## Task to complete
Going down the data below, set down exactly the line with "clean (110) surface" and each line after it through the line with "gas-phase dissociative ionization"; no other lines.

***

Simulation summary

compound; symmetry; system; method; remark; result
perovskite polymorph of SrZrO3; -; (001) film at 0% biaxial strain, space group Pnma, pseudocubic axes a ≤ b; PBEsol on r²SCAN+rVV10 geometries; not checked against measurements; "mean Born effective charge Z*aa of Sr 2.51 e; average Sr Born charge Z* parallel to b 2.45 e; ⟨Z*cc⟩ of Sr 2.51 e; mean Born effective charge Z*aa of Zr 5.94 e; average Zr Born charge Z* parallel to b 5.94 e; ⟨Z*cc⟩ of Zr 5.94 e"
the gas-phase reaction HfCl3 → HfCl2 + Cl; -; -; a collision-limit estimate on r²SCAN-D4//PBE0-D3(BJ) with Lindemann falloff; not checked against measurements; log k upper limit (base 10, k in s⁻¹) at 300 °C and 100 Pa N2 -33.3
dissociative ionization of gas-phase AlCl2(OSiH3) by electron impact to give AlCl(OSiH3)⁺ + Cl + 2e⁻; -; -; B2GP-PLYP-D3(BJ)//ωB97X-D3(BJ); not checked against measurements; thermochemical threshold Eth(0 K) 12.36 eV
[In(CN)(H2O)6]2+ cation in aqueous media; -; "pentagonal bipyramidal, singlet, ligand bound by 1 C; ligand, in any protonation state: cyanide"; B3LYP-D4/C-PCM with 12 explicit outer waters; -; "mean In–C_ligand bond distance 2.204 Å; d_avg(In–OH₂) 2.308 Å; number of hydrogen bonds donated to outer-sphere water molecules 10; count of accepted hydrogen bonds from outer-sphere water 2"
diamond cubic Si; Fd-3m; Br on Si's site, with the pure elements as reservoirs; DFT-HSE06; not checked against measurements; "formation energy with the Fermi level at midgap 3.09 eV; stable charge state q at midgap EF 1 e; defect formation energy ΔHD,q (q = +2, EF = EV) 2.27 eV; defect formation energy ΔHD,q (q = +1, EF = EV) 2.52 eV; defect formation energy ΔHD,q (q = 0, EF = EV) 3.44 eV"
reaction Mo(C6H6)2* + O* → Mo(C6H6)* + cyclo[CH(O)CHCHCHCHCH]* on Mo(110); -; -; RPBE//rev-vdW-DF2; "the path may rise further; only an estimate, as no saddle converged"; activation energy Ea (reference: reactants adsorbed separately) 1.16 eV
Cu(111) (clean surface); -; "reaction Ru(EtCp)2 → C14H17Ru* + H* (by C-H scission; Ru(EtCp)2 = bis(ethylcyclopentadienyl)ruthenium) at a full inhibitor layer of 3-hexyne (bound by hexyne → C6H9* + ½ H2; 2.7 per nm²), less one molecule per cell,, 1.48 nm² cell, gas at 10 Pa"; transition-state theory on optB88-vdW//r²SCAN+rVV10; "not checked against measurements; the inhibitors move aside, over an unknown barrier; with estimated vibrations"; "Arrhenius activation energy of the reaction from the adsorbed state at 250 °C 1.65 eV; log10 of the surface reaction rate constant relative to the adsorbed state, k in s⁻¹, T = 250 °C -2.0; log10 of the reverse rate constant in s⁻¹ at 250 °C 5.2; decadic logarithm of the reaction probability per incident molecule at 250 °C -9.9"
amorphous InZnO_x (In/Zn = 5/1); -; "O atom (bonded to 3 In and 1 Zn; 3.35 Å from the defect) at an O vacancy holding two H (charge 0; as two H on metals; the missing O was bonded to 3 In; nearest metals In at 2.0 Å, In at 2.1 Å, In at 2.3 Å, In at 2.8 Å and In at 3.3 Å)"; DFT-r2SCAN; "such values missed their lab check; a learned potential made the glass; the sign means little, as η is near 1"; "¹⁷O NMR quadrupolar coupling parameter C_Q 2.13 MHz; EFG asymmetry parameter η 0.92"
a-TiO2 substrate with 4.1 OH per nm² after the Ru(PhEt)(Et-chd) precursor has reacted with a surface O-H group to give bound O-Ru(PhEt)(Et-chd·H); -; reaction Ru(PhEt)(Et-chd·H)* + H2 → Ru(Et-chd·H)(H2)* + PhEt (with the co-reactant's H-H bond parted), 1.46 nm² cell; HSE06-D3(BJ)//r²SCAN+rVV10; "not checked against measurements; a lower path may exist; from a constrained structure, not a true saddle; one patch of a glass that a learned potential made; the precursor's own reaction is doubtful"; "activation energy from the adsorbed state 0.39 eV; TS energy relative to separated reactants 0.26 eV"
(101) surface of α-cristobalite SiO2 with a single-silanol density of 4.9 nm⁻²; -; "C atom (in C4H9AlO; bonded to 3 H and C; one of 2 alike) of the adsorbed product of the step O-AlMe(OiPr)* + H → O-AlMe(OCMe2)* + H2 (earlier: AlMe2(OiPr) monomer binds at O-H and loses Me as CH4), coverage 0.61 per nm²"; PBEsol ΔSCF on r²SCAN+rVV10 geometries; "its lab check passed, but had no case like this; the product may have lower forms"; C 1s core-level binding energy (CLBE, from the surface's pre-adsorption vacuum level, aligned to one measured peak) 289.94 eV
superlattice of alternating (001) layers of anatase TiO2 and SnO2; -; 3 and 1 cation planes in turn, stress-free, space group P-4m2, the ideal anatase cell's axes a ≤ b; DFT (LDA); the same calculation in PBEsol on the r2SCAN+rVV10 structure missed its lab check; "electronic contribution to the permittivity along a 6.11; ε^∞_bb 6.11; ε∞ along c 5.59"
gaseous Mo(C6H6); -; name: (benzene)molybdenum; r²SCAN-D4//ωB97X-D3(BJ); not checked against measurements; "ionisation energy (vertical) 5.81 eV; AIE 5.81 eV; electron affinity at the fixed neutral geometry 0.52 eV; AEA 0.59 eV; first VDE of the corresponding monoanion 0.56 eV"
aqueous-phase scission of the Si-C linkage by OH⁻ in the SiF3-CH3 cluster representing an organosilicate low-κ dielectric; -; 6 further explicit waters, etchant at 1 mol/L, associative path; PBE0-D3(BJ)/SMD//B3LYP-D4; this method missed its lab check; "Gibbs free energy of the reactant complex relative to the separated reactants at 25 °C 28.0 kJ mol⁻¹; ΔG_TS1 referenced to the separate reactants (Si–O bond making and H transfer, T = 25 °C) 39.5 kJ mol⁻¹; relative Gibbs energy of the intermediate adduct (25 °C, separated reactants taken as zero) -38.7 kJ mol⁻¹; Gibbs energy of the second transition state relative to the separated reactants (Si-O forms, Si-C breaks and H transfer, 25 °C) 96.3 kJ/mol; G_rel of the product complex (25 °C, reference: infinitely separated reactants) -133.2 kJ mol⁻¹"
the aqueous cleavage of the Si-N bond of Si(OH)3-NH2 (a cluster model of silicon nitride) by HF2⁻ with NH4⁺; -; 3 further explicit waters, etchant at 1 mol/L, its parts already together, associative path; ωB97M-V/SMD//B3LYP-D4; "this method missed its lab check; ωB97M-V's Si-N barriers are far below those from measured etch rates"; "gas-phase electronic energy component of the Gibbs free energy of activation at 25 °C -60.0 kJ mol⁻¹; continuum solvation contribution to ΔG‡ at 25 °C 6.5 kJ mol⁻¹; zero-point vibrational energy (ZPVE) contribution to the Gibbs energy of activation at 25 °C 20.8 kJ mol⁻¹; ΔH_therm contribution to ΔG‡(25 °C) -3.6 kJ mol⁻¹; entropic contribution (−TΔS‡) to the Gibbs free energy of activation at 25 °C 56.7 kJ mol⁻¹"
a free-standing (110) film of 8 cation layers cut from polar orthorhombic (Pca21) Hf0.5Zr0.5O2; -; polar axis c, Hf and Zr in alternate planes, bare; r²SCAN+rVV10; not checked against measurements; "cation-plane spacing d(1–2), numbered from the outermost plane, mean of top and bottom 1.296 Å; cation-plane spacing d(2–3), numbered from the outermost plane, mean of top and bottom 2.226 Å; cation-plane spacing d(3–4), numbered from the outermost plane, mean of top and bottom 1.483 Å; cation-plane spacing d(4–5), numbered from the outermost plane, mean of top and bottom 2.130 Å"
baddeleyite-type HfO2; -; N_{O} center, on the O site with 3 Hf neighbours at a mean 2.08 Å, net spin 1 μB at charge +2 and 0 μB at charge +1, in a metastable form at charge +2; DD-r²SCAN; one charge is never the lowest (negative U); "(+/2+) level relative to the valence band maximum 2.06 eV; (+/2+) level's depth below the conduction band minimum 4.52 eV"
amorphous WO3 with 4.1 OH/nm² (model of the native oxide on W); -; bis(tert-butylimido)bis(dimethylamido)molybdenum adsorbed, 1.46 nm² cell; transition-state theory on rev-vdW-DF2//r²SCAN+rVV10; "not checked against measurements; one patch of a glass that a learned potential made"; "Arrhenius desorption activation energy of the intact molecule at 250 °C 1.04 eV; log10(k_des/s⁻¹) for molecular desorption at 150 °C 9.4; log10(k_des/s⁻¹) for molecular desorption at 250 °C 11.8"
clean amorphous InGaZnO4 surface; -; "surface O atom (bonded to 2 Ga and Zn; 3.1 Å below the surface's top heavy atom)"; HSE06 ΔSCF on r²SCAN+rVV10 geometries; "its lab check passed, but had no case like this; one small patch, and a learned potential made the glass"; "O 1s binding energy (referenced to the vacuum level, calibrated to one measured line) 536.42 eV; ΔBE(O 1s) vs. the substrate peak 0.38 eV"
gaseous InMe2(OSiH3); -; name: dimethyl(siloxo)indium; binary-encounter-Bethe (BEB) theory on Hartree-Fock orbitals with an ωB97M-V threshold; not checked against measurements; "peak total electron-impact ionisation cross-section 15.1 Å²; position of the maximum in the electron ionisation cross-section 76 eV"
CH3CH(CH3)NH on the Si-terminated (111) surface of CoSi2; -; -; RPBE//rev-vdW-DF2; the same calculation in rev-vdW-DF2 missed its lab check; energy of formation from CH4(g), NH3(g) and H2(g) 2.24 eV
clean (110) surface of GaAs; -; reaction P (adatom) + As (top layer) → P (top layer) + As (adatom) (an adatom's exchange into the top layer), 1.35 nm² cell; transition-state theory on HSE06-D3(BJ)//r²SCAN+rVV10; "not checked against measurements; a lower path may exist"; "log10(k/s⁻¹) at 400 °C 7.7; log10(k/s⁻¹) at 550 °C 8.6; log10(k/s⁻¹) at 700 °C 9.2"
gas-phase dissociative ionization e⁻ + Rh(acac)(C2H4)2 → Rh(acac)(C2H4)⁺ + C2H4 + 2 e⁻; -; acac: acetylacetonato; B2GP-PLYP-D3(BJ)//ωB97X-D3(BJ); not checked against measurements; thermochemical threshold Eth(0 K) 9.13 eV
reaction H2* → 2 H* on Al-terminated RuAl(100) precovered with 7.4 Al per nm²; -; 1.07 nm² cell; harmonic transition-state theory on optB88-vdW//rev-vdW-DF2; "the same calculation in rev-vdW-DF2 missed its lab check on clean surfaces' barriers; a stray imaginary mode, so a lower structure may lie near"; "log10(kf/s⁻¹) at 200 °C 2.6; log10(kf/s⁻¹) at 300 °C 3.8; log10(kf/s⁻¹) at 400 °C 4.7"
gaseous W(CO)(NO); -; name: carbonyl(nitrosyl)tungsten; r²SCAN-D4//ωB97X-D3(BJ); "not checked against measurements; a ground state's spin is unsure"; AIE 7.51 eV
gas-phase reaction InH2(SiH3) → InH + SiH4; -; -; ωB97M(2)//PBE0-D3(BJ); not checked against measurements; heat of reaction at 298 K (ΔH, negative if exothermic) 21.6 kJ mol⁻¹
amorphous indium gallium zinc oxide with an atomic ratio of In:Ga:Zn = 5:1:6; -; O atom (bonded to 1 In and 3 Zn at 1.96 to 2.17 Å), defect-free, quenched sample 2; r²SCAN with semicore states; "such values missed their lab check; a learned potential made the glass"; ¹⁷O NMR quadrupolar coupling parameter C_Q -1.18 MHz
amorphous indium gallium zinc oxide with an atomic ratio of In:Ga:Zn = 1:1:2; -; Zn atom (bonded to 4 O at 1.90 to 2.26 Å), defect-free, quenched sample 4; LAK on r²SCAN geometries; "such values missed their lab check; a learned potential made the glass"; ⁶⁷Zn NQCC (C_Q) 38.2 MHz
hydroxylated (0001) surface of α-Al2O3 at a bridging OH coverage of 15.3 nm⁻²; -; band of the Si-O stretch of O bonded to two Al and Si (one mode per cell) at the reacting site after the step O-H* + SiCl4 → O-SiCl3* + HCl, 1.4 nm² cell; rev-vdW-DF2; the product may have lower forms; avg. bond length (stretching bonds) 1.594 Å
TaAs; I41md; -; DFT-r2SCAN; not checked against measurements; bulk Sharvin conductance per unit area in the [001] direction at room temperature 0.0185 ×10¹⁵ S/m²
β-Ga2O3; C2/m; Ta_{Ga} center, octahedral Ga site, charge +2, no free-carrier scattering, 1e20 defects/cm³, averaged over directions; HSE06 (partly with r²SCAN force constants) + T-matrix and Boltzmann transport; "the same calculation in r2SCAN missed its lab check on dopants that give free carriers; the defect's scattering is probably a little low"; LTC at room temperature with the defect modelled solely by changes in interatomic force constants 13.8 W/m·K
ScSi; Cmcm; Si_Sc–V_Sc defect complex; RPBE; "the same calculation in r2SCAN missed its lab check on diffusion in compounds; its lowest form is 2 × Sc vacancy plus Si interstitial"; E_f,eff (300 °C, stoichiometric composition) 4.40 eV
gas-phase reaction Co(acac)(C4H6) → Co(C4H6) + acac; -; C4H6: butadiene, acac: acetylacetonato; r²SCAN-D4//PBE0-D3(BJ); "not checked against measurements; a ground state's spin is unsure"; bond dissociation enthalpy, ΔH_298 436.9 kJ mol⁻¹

***

## Output of the exercise
clean (110) surface of GaAs; -; reaction P (adatom) + As (top layer) → P (top layer) + As (adatom) (an adatom's exchange into the top layer), 1.35 nm² cell; transition-state theory on HSE06-D3(BJ)//r²SCAN+rVV10; "not checked against measurements; a lower path may exist"; "log10(k/s⁻¹) at 400 °C 7.7; log10(k/s⁻¹) at 550 °C 8.6; log10(k/s⁻¹) at 700 °C 9.2"
gas-phase dissociative ionization e⁻ + Rh(acac)(C2H4)2 → Rh(acac)(C2H4)⁺ + C2H4 + 2 e⁻; -; acac: acetylacetonato; B2GP-PLYP-D3(BJ)//ωB97X-D3(BJ); not checked against measurements; thermochemical threshold Eth(0 K) 9.13 eV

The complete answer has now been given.